**Required action:** Going down the listing below, print exactly each line from the one with "Within r2SCAN, a cubic" up to and including the one with "of 3.95 eV.", and skip the rest.

**Material for the task:**
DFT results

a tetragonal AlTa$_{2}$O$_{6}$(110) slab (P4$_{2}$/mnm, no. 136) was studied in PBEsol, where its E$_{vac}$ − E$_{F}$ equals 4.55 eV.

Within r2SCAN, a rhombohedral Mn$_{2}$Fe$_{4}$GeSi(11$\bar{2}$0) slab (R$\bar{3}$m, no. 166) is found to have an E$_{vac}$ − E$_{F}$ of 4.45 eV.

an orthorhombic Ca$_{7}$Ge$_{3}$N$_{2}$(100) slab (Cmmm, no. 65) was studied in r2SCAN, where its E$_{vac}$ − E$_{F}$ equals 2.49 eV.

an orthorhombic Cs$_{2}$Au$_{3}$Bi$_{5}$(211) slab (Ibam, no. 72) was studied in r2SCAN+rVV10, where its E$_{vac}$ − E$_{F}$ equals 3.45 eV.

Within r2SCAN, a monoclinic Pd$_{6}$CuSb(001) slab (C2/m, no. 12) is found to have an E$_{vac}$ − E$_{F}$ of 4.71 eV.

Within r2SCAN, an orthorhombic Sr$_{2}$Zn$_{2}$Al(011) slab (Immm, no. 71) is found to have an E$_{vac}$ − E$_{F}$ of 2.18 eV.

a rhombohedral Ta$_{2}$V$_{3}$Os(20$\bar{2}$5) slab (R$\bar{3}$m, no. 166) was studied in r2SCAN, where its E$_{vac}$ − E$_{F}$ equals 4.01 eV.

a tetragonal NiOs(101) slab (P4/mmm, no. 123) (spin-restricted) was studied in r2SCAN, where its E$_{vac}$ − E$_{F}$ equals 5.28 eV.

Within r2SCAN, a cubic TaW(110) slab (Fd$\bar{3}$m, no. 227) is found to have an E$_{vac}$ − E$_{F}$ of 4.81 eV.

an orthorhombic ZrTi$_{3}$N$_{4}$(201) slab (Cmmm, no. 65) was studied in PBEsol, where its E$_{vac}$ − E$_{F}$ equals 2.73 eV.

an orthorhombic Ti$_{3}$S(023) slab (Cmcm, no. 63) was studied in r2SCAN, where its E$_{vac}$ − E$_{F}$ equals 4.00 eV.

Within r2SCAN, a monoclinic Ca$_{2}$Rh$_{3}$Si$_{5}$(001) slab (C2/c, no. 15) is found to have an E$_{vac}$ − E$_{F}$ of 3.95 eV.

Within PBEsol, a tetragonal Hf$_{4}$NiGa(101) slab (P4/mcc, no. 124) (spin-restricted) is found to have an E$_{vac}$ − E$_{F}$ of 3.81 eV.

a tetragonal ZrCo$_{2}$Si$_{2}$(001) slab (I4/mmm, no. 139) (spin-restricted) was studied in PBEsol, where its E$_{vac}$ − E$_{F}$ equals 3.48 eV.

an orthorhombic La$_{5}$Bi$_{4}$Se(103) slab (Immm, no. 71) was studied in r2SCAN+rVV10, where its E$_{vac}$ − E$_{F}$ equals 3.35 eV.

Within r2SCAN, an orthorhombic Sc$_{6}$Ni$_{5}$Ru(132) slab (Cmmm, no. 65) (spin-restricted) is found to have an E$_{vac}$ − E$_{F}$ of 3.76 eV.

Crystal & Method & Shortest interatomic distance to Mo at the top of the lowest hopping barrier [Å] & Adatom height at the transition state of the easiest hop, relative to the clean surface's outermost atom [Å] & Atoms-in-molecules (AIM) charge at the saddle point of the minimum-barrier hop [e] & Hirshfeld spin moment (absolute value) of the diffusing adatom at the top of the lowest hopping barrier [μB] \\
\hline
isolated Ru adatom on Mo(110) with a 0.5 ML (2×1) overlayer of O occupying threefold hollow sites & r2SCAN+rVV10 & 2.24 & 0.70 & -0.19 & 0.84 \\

**Written response:**
Within r2SCAN, a cubic TaW(110) slab (Fd$\bar{3}$m, no. 227) is found to have an E$_{vac}$ − E$_{F}$ of 4.81 eV.

an orthorhombic ZrTi$_{3}$N$_{4}$(201) slab (Cmmm, no. 65) was studied in PBEsol, where its E$_{vac}$ − E$_{F}$ equals 2.73 eV.

an orthorhombic Ti$_{3}$S(023) slab (Cmcm, no. 63) was studied in r2SCAN, where its E$_{vac}$ − E$_{F}$ equals 4.00 eV.

Within r2SCAN, a monoclinic Ca$_{2}$Rh$_{3}$Si$_{5}$(001) slab (C2/c, no. 15) is found to have an E$_{vac}$ − E$_{F}$ of 3.95 eV.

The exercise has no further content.